**Try it:** Write each line exactly, from the line that holds "Ir 4.21 5.178 13.059" through the final line of the material, and no other line.

**Dataset content:**
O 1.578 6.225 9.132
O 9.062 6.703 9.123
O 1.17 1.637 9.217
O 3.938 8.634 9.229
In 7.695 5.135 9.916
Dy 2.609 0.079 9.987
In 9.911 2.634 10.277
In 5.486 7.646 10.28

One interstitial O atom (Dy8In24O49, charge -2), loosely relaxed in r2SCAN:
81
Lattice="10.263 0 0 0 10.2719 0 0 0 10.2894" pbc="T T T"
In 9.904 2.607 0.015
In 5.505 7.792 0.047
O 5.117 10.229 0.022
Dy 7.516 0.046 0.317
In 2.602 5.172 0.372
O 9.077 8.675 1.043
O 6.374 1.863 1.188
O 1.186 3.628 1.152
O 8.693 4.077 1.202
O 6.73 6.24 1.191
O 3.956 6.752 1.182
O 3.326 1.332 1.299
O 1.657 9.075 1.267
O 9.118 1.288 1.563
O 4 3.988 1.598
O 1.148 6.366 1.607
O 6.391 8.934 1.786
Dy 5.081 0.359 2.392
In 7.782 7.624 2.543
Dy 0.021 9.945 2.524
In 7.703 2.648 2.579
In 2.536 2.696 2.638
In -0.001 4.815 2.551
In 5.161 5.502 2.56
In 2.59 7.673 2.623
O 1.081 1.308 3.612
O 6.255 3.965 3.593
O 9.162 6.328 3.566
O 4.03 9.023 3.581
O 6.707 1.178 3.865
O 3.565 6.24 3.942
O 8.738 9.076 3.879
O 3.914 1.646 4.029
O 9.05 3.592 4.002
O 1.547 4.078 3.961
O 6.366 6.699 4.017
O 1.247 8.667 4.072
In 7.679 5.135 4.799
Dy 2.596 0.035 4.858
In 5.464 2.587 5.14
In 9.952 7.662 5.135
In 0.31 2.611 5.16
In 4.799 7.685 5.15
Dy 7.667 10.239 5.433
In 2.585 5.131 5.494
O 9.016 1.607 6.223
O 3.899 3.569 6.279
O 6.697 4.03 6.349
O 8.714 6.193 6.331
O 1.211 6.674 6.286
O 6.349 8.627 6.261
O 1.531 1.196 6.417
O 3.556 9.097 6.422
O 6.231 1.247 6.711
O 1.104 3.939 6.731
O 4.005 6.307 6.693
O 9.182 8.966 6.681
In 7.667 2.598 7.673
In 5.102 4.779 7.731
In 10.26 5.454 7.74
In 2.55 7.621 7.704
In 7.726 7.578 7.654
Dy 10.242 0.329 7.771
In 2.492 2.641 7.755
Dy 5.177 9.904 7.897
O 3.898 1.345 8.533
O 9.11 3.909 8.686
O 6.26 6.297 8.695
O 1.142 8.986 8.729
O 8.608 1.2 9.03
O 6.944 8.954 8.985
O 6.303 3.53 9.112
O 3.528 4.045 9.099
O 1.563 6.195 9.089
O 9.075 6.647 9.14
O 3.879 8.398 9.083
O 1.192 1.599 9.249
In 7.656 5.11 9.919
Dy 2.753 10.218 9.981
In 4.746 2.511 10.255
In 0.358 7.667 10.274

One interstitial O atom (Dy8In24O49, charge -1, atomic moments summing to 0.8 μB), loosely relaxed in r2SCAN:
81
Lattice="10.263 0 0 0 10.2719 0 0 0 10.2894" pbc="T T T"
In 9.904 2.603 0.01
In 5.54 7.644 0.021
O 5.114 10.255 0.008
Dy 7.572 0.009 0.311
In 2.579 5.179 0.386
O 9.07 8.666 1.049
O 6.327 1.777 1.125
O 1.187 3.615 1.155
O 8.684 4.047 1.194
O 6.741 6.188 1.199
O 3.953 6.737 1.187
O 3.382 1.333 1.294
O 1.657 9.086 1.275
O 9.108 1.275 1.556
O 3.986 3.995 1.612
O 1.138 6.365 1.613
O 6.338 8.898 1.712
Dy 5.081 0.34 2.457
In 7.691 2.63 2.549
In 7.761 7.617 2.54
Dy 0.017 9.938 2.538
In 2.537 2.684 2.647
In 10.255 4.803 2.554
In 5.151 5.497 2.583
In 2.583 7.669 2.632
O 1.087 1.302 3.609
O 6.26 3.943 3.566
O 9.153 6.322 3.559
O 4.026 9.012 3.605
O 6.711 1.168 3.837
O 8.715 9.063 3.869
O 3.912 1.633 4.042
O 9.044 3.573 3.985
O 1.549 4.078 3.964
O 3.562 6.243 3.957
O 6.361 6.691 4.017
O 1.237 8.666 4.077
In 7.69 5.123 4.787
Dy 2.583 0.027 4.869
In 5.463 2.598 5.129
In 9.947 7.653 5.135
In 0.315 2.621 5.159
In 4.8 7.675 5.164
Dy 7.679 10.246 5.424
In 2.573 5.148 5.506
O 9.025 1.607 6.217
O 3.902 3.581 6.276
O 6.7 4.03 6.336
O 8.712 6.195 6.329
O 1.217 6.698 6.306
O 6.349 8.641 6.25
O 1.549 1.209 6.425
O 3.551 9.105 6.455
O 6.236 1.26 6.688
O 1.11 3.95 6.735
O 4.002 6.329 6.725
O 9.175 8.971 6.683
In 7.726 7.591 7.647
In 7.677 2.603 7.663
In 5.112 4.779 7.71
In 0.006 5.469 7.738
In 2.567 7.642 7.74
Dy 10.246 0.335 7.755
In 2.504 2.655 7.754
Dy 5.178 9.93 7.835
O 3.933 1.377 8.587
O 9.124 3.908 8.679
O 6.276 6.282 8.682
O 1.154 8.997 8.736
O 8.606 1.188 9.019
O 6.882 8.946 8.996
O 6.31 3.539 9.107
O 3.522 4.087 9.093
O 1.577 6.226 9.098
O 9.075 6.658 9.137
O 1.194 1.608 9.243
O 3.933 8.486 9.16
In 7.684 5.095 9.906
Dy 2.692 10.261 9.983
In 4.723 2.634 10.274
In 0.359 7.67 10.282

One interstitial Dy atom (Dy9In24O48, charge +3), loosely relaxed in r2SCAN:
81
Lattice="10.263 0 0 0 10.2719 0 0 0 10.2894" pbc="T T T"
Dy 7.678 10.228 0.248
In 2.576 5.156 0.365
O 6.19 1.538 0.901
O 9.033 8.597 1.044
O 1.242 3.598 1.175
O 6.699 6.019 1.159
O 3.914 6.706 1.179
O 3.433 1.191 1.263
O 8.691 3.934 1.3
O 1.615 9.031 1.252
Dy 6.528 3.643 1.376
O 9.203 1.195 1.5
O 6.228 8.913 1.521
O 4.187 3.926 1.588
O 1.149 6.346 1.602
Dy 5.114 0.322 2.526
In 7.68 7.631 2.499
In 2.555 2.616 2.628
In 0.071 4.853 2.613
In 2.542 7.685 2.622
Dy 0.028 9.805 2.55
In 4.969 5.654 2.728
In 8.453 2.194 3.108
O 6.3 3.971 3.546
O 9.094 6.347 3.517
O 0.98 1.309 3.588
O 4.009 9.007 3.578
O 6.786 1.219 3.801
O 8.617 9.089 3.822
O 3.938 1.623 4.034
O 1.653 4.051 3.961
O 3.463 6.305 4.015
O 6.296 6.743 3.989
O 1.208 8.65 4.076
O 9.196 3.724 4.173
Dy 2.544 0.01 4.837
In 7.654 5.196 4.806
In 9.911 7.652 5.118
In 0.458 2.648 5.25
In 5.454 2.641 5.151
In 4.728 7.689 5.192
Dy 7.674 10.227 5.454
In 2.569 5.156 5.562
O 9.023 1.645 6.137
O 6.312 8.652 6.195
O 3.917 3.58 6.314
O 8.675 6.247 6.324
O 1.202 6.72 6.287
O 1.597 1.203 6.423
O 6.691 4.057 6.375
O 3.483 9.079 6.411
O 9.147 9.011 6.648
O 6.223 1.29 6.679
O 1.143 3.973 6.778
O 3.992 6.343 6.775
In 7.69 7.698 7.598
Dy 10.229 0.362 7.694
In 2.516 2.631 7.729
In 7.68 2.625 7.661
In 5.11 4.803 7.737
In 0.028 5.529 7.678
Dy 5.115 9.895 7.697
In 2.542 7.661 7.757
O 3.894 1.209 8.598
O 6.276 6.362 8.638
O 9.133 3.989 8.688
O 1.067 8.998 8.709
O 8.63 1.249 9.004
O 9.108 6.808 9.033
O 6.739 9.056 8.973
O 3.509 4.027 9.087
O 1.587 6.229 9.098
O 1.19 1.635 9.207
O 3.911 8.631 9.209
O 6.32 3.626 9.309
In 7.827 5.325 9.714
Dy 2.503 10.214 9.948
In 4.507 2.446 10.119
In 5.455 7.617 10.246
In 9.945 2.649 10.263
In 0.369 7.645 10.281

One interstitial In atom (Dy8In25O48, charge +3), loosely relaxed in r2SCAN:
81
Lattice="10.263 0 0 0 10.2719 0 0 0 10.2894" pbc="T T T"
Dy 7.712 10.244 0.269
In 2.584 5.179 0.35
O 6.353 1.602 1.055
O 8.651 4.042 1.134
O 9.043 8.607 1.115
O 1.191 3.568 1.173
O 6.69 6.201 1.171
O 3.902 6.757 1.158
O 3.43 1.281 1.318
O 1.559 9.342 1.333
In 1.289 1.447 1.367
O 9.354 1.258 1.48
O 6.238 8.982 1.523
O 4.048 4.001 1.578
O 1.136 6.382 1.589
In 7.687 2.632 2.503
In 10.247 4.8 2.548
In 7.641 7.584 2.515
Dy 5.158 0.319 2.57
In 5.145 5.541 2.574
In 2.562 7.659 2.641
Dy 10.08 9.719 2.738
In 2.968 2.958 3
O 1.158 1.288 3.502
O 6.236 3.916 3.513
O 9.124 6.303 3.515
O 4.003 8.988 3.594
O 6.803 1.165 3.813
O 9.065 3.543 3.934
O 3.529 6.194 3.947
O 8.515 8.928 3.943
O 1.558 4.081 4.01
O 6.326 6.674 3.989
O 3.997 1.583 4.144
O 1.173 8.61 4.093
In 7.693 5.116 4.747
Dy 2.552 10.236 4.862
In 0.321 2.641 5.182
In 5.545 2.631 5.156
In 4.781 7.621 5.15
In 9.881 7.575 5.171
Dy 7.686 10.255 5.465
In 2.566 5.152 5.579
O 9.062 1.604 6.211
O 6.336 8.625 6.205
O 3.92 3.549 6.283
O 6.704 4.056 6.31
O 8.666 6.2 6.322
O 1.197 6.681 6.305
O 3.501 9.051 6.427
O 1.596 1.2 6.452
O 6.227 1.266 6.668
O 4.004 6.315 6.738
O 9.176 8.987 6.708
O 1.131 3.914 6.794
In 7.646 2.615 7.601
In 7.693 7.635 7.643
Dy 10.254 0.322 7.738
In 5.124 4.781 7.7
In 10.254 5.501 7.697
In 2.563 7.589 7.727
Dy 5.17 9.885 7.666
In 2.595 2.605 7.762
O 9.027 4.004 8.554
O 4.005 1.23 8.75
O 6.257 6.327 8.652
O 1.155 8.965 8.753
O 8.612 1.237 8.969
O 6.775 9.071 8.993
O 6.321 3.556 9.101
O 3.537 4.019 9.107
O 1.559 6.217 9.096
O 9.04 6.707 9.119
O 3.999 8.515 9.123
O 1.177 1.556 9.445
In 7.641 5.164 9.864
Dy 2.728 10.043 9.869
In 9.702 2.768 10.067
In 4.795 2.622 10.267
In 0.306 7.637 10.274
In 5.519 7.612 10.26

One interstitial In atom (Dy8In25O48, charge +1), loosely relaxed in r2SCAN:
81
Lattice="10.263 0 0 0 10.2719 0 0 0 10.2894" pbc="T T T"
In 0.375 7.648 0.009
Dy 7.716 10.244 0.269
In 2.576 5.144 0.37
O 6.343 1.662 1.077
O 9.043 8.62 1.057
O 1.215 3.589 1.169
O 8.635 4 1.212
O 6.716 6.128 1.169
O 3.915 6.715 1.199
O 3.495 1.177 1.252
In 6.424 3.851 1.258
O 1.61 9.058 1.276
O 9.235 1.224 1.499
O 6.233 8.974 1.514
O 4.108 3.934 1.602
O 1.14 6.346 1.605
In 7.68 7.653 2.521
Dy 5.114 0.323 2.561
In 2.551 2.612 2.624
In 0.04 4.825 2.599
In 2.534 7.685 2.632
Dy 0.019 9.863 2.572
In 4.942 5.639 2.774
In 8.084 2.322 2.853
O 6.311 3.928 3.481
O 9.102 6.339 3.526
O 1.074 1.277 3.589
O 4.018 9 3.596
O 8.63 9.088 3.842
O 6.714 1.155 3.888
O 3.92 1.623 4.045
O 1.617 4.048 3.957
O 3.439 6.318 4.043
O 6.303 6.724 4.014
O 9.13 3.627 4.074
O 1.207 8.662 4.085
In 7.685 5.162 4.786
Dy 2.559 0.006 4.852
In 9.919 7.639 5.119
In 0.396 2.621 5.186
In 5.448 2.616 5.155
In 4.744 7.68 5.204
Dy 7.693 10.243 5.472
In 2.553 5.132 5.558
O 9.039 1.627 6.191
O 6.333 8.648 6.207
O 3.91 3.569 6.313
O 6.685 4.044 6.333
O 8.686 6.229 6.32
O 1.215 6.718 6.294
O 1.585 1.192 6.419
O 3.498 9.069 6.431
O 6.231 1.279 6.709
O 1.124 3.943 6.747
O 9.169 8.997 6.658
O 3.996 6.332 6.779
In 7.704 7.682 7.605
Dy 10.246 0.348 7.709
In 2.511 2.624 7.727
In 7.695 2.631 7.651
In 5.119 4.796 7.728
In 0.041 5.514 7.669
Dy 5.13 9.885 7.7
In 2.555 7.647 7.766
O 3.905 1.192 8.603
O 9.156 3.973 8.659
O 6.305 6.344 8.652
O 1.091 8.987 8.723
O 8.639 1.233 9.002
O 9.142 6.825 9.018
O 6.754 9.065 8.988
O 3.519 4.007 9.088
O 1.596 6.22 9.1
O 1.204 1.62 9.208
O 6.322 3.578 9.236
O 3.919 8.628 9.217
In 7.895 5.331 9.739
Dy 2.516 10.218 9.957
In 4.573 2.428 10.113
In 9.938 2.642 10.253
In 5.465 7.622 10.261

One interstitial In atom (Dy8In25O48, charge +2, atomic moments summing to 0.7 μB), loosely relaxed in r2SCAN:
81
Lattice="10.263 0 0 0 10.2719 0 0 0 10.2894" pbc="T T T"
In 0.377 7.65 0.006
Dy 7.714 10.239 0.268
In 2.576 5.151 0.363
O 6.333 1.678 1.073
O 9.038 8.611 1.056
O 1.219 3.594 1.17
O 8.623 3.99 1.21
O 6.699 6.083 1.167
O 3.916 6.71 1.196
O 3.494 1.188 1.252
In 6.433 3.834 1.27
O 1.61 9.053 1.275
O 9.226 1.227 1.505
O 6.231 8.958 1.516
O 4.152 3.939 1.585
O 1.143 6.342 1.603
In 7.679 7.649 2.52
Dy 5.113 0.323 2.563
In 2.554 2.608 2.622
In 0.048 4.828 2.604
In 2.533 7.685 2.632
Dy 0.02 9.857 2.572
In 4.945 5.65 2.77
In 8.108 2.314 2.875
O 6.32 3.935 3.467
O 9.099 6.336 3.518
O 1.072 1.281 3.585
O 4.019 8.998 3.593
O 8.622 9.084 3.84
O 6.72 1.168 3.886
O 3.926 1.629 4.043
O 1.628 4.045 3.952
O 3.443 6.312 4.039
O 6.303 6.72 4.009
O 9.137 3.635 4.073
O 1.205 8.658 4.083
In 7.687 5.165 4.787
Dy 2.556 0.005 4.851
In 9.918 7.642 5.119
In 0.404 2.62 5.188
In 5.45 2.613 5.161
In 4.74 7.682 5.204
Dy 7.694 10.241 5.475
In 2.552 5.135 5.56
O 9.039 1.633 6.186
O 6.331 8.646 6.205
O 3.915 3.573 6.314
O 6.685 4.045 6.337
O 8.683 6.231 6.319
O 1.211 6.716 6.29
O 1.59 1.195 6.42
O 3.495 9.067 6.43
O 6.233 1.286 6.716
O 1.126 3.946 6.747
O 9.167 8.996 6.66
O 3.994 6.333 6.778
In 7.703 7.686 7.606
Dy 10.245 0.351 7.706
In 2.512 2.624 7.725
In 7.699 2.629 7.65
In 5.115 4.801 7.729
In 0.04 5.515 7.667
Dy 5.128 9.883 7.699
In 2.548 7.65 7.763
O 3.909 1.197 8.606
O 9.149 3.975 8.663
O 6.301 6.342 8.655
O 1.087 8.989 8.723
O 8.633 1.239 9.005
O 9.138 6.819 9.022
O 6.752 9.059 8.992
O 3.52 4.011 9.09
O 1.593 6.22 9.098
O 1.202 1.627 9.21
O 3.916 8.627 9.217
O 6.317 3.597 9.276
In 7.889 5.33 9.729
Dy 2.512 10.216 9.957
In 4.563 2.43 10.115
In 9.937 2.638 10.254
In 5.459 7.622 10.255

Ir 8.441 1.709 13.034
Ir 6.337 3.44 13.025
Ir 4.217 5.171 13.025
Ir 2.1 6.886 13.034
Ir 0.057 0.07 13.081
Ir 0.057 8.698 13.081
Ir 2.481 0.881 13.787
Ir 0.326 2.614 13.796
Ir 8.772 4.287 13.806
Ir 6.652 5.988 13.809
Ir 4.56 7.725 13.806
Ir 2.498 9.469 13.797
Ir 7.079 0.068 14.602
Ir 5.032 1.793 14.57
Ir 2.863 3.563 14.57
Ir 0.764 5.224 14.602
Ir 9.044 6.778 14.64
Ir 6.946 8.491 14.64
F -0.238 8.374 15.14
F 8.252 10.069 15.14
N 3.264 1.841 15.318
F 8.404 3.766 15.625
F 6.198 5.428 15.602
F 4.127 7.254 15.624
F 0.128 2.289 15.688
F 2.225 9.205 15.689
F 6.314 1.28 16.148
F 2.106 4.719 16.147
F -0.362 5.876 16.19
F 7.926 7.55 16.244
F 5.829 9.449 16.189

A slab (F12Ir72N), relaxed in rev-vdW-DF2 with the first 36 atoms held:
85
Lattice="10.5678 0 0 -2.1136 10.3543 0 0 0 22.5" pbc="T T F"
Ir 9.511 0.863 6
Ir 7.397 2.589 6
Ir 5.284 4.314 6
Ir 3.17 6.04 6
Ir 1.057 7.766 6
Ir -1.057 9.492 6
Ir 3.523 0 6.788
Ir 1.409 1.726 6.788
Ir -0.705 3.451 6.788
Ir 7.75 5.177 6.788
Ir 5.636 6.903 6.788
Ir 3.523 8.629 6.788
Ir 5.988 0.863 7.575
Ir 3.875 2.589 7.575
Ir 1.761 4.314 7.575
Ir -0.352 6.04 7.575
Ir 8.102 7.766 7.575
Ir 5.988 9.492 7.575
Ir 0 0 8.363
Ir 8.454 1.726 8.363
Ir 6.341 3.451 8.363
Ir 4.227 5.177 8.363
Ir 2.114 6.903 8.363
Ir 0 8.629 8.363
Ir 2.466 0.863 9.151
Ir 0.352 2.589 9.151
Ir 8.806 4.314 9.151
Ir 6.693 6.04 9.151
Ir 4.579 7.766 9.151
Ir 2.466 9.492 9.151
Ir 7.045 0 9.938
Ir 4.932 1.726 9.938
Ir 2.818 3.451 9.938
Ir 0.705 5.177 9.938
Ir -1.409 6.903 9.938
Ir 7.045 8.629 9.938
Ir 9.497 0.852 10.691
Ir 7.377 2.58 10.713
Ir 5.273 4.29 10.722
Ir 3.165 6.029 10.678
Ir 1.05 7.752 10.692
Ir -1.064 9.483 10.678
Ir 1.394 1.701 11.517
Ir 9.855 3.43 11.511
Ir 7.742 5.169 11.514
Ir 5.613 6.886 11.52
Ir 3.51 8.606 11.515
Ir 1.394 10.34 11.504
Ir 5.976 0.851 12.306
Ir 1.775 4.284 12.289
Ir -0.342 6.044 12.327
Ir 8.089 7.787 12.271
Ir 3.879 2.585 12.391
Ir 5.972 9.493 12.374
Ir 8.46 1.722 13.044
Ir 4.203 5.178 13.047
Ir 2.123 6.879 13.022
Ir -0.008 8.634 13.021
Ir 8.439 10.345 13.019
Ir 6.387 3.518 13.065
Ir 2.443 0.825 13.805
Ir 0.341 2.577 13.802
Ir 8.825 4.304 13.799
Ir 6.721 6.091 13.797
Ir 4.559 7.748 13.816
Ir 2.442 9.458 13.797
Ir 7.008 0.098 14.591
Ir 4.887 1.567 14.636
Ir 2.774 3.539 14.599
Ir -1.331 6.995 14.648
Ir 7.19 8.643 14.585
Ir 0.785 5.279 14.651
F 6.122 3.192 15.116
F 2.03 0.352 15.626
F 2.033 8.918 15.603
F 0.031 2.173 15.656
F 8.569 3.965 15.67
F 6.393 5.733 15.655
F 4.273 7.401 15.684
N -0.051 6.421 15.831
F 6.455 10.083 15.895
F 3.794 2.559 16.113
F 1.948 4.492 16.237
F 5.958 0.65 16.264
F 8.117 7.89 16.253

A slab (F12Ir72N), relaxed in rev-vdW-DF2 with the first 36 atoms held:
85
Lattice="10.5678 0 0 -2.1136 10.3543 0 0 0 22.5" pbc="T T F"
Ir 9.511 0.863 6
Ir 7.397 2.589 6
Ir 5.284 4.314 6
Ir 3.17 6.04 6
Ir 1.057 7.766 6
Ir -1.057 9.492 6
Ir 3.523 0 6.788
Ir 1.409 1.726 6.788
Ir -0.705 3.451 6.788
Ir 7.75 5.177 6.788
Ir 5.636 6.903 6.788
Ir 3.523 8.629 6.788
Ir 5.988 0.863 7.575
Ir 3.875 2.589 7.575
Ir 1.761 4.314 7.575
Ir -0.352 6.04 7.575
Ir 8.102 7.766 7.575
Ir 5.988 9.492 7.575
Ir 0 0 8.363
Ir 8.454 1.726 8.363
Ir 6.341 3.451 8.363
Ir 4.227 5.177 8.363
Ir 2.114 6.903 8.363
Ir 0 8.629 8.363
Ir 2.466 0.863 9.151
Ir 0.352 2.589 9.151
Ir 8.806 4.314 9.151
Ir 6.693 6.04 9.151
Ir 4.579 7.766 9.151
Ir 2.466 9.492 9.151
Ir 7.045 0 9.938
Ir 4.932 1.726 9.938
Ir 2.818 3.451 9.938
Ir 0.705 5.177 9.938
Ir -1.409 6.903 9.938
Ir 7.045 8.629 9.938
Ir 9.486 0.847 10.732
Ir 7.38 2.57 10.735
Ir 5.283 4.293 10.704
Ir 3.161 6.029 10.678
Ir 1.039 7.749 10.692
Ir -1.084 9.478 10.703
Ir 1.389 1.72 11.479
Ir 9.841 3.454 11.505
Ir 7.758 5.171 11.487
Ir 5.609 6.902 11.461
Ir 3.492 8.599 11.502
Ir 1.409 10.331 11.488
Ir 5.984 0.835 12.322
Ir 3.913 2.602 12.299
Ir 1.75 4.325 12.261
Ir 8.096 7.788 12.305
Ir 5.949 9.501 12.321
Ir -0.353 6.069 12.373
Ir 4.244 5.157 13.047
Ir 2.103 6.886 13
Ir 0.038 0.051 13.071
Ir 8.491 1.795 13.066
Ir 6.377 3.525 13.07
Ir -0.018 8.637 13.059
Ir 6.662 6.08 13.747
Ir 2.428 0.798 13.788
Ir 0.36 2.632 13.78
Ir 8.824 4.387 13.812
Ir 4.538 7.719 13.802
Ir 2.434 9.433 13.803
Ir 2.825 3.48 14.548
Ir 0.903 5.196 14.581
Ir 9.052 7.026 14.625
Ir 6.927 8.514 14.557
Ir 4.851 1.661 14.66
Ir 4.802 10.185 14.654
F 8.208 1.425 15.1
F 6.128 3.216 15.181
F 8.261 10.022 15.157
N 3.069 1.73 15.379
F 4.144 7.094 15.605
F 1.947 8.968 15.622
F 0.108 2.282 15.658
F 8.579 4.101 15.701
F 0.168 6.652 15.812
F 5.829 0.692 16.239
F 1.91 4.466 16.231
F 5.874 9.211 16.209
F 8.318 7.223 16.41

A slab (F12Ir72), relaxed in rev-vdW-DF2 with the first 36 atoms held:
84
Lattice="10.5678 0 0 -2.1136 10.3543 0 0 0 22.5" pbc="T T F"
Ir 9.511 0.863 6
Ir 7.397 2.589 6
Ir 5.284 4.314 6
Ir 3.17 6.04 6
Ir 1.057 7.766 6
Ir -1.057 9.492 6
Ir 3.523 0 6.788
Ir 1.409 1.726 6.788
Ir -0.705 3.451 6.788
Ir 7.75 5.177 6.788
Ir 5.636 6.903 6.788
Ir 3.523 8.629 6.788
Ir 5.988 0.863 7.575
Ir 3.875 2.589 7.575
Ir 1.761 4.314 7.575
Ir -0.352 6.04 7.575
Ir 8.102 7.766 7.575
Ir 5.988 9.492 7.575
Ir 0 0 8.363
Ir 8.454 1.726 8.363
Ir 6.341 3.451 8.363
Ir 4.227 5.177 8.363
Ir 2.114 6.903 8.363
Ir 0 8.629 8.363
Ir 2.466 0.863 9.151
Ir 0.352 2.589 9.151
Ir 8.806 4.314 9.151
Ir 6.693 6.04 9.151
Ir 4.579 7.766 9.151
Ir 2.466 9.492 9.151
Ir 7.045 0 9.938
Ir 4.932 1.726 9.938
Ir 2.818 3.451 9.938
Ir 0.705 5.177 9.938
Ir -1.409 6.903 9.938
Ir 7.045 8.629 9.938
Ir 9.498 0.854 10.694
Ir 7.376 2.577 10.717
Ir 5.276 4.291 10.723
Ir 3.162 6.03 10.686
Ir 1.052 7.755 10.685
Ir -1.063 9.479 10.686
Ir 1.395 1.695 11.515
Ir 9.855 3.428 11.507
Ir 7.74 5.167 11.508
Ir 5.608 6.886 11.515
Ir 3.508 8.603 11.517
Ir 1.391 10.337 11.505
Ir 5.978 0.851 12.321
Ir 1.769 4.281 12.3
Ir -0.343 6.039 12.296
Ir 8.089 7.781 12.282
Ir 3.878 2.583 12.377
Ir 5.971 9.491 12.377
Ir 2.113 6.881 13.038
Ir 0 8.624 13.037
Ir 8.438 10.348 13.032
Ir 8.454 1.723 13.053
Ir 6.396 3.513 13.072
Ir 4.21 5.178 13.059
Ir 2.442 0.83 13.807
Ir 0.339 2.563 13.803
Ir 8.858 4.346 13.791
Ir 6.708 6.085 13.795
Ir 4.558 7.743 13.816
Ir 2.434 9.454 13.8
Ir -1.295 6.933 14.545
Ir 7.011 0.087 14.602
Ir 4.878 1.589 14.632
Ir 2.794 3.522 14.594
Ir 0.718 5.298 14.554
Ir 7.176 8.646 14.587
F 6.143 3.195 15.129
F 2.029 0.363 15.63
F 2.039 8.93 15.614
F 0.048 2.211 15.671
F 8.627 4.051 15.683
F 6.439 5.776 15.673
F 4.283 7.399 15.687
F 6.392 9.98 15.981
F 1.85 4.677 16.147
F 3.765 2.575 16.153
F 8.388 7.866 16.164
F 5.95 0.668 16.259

**Answer to the problem:**
Ir 4.21 5.178 13.059
Ir 2.442 0.83 13.807
Ir 0.339 2.563 13.803
Ir 8.858 4.346 13.791
Ir 6.708 6.085 13.795
Ir 4.558 7.743 13.816
Ir 2.434 9.454 13.8
Ir -1.295 6.933 14.545
Ir 7.011 0.087 14.602
Ir 4.878 1.589 14.632
Ir 2.794 3.522 14.594
Ir 0.718 5.298 14.554
Ir 7.176 8.646 14.587
F 6.143 3.195 15.129
F 2.029 0.363 15.63
F 2.039 8.93 15.614
F 0.048 2.211 15.671
F 8.627 4.051 15.683
F 6.439 5.776 15.673
F 4.283 7.399 15.687
F 6.392 9.98 15.981
F 1.85 4.677 16.147
F 3.765 2.575 16.153
F 8.388 7.866 16.164
F 5.95 0.668 16.259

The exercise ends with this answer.